**Work required:** Please copy exactly the lines from the top of the data through the line containing "[HISS] CoCsO₂ (P4/nmm)", and nothing else.

Excerpted data: Begin

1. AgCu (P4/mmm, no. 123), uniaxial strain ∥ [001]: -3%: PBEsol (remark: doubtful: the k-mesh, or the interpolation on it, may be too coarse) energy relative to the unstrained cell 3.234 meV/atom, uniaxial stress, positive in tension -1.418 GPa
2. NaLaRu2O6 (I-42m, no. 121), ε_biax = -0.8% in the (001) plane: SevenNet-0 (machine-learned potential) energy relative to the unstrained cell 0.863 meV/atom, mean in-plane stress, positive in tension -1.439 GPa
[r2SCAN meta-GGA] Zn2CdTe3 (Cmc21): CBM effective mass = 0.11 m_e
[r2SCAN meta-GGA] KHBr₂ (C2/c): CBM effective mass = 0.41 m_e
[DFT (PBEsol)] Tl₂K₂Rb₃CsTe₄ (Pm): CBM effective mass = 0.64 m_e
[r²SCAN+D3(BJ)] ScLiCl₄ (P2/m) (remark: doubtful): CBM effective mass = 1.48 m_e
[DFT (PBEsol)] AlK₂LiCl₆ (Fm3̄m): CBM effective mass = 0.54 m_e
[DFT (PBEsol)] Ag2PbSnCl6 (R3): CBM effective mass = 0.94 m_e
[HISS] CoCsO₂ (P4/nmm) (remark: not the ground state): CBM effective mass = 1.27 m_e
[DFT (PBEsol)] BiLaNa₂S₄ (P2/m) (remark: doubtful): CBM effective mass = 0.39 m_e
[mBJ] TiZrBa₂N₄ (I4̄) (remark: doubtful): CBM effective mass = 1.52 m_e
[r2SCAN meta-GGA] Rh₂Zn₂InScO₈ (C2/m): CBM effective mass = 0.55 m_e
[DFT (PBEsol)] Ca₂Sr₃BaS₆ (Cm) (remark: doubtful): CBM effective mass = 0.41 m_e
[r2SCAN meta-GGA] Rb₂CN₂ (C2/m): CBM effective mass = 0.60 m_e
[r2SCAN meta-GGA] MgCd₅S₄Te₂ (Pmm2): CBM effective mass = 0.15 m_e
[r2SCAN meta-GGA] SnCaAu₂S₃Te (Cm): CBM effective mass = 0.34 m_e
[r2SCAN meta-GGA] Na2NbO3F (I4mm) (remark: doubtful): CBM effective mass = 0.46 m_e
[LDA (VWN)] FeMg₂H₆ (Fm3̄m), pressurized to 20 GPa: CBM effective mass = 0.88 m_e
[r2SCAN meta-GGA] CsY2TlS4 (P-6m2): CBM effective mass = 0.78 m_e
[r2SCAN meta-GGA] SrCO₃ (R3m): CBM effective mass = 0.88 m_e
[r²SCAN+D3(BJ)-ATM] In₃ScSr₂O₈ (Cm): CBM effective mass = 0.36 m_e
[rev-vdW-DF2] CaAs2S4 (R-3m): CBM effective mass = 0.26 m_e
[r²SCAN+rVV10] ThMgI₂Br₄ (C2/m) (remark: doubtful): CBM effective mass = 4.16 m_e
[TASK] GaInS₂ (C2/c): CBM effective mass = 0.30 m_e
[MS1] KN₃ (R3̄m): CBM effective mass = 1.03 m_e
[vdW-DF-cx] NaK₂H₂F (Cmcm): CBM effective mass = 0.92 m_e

Excerpted data: End

**Exercise solution:**
1. AgCu (P4/mmm, no. 123), uniaxial strain ∥ [001]: -3%: PBEsol (remark: doubtful: the k-mesh, or the interpolation on it, may be too coarse) energy relative to the unstrained cell 3.234 meV/atom, uniaxial stress, positive in tension -1.418 GPa
2. NaLaRu2O6 (I-42m, no. 121), ε_biax = -0.8% in the (001) plane: SevenNet-0 (machine-learned potential) energy relative to the unstrained cell 0.863 meV/atom, mean in-plane stress, positive in tension -1.439 GPa
[r2SCAN meta-GGA] Zn2CdTe3 (Cmc21): CBM effective mass = 0.11 m_e
[r2SCAN meta-GGA] KHBr₂ (C2/c): CBM effective mass = 0.41 m_e
[DFT (PBEsol)] Tl₂K₂Rb₃CsTe₄ (Pm): CBM effective mass = 0.64 m_e
[r²SCAN+D3(BJ)] ScLiCl₄ (P2/m) (remark: doubtful): CBM effective mass = 1.48 m_e
[DFT (PBEsol)] AlK₂LiCl₆ (Fm3̄m): CBM effective mass = 0.54 m_e
[DFT (PBEsol)] Ag2PbSnCl6 (R3): CBM effective mass = 0.94 m_e
[HISS] CoCsO₂ (P4/nmm) (remark: not the ground state): CBM effective mass = 1.27 m_e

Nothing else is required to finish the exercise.